**Work request**:
In the records below, begin at the line that has "Computed values" and stop after the line that has "Q: What does HSE03 give for monoclinic"; quote those lines verbatim and nothing more.

(Dataset items)
##############################

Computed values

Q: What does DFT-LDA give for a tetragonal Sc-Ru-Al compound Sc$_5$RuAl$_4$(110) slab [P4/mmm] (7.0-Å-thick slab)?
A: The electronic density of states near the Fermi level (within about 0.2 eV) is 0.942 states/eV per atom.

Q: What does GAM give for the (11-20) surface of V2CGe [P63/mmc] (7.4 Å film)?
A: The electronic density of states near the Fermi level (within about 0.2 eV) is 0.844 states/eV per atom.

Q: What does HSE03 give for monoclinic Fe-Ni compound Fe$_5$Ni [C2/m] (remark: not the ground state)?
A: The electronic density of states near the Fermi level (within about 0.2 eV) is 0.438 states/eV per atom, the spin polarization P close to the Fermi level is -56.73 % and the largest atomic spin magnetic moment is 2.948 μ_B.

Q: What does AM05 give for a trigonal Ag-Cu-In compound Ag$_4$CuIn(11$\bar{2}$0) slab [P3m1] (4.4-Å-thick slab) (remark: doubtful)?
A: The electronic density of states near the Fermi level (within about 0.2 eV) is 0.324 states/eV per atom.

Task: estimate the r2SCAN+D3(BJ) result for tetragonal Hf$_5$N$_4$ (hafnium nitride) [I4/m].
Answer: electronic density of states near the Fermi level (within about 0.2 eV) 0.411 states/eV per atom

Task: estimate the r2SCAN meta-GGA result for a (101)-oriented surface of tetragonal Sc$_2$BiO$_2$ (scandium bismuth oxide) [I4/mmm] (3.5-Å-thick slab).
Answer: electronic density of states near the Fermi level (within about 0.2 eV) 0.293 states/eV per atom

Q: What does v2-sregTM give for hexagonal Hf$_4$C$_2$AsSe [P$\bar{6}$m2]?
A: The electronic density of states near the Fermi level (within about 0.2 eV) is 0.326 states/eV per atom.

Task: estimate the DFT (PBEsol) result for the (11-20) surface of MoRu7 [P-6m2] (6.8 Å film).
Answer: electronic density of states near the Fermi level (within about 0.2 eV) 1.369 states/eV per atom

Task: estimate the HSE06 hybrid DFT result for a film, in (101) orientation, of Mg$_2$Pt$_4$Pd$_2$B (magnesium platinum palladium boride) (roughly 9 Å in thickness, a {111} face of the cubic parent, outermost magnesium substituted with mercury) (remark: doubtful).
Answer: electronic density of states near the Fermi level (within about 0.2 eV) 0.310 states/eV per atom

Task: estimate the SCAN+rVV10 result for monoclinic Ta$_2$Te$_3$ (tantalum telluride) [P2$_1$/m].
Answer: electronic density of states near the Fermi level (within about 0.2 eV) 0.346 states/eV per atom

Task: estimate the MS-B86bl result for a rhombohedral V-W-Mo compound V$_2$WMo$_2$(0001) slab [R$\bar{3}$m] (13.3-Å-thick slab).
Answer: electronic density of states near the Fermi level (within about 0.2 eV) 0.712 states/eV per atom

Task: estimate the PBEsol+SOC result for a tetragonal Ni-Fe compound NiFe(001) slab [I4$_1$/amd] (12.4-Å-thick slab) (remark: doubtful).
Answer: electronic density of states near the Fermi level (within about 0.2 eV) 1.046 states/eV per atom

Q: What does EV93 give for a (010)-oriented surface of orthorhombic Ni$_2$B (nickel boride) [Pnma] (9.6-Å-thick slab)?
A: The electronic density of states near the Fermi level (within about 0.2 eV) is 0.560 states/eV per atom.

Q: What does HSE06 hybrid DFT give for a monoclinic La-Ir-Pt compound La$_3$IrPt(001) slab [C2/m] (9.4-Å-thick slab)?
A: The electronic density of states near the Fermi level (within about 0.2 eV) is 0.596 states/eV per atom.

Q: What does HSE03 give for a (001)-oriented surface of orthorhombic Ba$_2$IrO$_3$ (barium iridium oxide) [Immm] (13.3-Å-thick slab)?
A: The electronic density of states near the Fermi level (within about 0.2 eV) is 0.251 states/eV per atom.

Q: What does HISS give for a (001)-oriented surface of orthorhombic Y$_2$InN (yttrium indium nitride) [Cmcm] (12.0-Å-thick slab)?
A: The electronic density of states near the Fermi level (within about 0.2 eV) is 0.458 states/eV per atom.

##############################

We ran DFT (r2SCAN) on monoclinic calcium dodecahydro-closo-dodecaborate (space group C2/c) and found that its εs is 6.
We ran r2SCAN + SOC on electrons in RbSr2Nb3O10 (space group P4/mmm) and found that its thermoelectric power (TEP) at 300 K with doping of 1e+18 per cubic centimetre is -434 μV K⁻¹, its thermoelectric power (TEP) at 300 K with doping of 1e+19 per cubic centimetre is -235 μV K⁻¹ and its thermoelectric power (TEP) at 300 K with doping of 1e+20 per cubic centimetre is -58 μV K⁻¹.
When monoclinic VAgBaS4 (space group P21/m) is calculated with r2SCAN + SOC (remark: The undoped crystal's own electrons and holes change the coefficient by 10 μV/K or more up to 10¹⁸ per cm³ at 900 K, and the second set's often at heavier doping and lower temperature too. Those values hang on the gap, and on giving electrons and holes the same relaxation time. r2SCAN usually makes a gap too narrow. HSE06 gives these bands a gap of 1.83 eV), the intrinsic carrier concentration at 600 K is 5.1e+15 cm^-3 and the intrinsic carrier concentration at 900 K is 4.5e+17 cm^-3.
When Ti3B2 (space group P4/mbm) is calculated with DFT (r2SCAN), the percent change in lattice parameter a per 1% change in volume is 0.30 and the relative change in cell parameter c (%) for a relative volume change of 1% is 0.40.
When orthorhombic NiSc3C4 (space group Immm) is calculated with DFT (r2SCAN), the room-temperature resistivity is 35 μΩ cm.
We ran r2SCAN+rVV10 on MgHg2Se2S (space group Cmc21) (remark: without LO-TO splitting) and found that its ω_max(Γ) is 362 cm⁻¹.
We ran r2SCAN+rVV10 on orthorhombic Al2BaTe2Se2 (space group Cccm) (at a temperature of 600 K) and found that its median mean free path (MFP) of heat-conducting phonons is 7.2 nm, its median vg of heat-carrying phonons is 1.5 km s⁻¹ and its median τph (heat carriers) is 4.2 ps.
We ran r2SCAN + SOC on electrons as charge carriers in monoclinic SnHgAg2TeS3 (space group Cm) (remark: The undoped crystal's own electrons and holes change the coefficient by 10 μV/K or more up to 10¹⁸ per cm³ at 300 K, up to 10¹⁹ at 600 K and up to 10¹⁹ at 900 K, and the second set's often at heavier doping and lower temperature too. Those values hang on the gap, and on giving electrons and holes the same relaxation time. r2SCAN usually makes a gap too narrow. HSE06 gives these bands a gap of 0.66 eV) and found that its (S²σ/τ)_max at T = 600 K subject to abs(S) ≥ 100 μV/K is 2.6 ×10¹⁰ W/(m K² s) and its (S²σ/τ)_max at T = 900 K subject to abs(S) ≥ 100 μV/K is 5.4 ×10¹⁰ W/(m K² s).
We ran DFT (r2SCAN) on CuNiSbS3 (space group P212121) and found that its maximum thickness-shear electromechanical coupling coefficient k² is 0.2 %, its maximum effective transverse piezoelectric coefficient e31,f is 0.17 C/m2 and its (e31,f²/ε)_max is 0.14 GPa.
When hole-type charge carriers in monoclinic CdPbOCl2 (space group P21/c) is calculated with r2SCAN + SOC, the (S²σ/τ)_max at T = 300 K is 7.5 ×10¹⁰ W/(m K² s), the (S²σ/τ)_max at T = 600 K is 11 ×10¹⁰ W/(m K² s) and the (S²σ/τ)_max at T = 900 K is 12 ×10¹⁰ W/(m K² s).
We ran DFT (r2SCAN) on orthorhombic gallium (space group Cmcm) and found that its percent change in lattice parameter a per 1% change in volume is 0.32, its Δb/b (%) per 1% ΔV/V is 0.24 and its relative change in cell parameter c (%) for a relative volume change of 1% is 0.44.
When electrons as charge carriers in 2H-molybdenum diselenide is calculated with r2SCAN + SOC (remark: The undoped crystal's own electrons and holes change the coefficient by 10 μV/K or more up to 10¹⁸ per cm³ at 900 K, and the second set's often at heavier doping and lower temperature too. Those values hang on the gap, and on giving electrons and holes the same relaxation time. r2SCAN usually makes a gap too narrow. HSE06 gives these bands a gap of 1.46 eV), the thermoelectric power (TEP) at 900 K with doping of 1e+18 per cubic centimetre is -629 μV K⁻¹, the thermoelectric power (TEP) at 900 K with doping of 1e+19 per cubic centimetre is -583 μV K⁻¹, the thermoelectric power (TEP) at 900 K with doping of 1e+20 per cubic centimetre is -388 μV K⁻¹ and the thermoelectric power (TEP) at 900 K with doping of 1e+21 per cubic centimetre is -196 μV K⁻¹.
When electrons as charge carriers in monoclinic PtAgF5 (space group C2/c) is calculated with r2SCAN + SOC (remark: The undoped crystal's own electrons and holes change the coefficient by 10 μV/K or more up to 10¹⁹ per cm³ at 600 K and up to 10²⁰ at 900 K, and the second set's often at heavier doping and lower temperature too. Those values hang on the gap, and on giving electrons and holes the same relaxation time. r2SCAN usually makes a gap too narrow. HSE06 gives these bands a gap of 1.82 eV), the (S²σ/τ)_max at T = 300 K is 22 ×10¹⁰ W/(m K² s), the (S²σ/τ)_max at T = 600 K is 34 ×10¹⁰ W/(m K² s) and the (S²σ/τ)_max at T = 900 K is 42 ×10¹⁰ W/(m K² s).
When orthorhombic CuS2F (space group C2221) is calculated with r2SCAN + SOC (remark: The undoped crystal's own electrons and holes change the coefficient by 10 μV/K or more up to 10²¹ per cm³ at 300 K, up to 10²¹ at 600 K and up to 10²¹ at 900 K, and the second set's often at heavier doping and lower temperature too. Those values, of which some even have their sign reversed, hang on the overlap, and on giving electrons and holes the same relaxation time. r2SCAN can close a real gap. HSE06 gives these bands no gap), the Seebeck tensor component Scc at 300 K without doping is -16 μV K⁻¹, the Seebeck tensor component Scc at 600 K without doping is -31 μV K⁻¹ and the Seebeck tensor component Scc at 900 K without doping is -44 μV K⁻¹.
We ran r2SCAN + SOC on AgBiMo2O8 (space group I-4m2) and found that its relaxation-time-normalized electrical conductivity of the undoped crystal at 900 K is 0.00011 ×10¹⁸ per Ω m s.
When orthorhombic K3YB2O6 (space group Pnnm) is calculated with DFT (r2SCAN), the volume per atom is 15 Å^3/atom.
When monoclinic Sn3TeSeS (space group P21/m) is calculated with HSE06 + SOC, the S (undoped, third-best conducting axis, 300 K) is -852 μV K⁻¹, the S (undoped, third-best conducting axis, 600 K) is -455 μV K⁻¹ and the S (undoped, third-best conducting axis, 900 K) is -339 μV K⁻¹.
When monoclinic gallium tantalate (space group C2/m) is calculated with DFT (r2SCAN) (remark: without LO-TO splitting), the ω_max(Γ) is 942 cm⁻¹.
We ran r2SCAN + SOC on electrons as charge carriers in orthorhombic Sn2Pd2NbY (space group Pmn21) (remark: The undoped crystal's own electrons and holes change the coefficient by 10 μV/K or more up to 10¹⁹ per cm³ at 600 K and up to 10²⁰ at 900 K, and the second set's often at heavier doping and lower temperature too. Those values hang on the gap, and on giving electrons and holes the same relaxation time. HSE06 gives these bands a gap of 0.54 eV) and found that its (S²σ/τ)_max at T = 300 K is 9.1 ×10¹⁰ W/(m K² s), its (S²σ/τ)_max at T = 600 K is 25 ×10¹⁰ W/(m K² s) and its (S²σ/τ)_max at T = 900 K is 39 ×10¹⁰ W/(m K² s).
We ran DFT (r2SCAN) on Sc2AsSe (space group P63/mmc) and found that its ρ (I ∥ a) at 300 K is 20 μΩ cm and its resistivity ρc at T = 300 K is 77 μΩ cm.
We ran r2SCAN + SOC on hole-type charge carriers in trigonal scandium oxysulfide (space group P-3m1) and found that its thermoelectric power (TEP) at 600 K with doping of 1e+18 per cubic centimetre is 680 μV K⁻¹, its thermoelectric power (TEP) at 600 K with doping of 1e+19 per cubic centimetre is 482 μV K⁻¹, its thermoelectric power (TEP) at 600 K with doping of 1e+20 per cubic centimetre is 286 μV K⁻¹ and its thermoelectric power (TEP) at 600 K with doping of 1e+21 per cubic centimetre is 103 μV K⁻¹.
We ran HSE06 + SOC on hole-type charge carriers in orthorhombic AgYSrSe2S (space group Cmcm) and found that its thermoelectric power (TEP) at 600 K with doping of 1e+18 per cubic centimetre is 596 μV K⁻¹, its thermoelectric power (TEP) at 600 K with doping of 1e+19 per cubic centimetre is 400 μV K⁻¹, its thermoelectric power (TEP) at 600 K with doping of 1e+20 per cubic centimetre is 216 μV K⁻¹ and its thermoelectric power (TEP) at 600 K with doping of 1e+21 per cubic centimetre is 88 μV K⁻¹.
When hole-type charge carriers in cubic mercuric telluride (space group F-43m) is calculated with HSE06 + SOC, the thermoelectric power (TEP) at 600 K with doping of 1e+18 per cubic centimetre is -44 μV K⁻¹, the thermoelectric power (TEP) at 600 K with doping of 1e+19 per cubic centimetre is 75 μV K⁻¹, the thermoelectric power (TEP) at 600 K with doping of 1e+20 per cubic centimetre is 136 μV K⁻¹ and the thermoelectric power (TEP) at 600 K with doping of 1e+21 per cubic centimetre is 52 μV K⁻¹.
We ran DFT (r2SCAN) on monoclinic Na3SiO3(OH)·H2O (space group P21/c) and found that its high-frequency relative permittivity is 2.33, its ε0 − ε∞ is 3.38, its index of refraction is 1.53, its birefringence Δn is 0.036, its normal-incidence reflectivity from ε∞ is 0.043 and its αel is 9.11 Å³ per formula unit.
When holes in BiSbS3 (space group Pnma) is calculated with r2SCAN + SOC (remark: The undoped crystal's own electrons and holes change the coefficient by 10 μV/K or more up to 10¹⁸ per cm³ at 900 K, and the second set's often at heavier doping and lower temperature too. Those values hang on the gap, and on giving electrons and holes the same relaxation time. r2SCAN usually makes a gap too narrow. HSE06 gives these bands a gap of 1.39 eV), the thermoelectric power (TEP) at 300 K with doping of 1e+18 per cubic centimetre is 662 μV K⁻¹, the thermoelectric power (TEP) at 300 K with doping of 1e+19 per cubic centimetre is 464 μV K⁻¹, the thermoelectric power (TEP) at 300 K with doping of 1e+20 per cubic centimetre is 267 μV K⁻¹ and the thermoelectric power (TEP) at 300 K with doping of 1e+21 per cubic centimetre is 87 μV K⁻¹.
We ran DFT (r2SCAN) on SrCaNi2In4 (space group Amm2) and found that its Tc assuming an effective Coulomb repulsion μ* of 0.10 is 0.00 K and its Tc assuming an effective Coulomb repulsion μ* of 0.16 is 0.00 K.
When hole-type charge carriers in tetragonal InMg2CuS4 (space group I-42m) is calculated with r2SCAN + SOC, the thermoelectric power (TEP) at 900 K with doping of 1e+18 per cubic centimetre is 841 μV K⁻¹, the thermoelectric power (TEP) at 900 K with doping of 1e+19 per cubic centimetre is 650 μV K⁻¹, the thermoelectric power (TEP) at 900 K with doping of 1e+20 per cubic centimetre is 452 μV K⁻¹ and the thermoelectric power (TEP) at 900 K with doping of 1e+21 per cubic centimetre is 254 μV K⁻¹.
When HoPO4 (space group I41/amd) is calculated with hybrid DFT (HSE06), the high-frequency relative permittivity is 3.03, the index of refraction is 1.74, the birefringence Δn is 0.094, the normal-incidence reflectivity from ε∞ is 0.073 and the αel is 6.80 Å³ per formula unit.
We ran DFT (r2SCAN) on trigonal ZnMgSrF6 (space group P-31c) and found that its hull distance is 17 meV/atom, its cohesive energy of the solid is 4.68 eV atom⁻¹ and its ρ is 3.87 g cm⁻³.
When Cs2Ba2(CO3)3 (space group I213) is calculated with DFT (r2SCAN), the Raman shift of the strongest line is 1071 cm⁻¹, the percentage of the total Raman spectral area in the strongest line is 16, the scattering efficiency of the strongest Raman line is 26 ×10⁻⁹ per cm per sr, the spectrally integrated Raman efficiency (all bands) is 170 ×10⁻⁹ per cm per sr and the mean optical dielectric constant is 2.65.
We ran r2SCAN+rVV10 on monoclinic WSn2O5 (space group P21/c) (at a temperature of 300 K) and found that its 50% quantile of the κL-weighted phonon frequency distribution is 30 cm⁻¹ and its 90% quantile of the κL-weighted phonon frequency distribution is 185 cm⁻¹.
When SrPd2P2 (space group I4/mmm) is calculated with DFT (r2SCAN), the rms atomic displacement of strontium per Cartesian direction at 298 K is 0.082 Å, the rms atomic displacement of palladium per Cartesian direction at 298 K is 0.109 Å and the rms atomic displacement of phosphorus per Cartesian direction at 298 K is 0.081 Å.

##############################

**Expected output**:
Computed values

Q: What does DFT-LDA give for a tetragonal Sc-Ru-Al compound Sc$_5$RuAl$_4$(110) slab [P4/mmm] (7.0-Å-thick slab)?
A: The electronic density of states near the Fermi level (within about 0.2 eV) is 0.942 states/eV per atom.

Q: What does GAM give for the (11-20) surface of V2CGe [P63/mmc] (7.4 Å film)?
A: The electronic density of states near the Fermi level (within about 0.2 eV) is 0.844 states/eV per atom.

Q: What does HSE03 give for monoclinic Fe-Ni compound Fe$_5$Ni [C2/m] (remark: not the ground state)?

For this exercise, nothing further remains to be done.